**EXERCISE DETAILS**
Reproduce exactly the lines below, from the first through the one containing "At the r2SCAN+rVV10", and nothing more.

Source records:
+ + + +
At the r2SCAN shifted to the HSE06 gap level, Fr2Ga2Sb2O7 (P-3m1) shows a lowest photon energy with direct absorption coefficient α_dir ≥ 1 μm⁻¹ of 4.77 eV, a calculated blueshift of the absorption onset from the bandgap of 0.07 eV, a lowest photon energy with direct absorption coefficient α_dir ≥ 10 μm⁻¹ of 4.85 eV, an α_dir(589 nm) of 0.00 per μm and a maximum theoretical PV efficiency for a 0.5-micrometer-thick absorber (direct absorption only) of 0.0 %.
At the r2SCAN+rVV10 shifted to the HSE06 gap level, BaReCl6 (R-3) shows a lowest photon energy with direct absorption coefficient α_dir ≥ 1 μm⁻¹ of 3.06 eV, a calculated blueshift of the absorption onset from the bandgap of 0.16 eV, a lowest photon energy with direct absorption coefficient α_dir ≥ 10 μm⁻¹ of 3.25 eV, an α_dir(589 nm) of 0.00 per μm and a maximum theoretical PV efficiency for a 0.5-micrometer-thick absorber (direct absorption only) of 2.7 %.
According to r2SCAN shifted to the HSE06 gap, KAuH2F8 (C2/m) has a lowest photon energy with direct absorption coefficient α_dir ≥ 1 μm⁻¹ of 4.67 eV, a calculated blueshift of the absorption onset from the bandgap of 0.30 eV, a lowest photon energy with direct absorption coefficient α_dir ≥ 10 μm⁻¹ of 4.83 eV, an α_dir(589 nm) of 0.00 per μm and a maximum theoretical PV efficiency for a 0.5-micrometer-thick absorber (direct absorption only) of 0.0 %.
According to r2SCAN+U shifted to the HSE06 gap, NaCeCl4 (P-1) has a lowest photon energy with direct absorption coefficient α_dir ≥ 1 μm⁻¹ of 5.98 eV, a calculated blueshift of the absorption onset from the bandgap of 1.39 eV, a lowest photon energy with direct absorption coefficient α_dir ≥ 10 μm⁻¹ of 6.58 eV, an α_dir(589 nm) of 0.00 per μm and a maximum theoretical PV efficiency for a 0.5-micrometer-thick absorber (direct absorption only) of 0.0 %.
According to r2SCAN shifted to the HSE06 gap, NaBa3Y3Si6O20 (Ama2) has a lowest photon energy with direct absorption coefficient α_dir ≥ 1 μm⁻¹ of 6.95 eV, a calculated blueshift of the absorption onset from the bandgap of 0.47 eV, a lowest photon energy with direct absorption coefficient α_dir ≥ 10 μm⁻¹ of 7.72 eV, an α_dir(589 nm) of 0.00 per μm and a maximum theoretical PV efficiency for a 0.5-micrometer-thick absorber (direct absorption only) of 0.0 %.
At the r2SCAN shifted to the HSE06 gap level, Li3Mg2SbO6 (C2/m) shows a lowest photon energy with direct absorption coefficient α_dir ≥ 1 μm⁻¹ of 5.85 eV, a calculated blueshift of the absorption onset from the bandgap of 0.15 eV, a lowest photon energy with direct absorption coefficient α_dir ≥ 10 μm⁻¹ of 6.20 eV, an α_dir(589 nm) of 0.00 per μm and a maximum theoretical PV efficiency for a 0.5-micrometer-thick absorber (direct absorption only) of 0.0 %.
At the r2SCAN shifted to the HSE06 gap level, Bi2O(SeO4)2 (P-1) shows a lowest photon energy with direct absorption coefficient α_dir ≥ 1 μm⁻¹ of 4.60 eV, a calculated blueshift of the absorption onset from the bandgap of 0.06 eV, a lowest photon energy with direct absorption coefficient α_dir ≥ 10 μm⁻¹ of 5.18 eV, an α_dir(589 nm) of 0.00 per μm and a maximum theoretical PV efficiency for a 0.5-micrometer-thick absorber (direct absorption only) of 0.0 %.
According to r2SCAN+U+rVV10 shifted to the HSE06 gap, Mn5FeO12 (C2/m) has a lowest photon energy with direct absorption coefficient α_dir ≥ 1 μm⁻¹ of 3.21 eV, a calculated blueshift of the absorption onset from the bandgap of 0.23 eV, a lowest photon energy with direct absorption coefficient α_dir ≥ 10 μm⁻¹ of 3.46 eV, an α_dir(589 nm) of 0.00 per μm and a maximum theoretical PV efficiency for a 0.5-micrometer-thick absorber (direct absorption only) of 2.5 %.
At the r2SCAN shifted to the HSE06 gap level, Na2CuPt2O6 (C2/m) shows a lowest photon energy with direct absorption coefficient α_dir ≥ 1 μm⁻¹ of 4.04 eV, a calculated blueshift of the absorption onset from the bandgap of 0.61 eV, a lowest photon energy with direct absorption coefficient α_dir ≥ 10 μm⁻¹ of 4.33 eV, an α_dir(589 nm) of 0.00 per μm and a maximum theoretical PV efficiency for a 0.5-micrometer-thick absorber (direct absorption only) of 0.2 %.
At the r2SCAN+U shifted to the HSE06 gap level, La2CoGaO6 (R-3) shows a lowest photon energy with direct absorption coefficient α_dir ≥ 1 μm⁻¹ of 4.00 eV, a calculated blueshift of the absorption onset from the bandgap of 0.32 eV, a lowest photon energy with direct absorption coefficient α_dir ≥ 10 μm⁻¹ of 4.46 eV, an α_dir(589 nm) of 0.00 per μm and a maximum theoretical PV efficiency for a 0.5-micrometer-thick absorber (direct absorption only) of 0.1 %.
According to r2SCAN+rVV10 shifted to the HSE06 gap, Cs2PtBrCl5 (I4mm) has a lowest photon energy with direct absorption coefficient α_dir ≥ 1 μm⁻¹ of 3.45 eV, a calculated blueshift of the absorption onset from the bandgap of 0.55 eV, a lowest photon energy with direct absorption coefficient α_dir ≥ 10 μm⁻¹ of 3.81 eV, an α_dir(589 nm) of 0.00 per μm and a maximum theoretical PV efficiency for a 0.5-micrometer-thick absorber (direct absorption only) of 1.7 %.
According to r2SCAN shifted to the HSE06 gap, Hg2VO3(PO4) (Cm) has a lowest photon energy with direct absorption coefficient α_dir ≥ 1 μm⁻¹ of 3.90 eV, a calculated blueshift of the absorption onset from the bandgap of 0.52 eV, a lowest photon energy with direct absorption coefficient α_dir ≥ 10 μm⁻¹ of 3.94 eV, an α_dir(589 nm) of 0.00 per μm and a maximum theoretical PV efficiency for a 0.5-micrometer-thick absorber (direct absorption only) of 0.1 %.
+ + + +
**EXERCISE SOLUTION**
At the r2SCAN shifted to the HSE06 gap level, Fr2Ga2Sb2O7 (P-3m1) shows a lowest photon energy with direct absorption coefficient α_dir ≥ 1 μm⁻¹ of 4.77 eV, a calculated blueshift of the absorption onset from the bandgap of 0.07 eV, a lowest photon energy with direct absorption coefficient α_dir ≥ 10 μm⁻¹ of 4.85 eV, an α_dir(589 nm) of 0.00 per μm and a maximum theoretical PV efficiency for a 0.5-micrometer-thick absorber (direct absorption only) of 0.0 %.
At the r2SCAN+rVV10 shifted to the HSE06 gap level, BaReCl6 (R-3) shows a lowest photon energy with direct absorption coefficient α_dir ≥ 1 μm⁻¹ of 3.06 eV, a calculated blueshift of the absorption onset from the bandgap of 0.16 eV, a lowest photon energy with direct absorption coefficient α_dir ≥ 10 μm⁻¹ of 3.25 eV, an α_dir(589 nm) of 0.00 per μm and a maximum theoretical PV efficiency for a 0.5-micrometer-thick absorber (direct absorption only) of 2.7 %.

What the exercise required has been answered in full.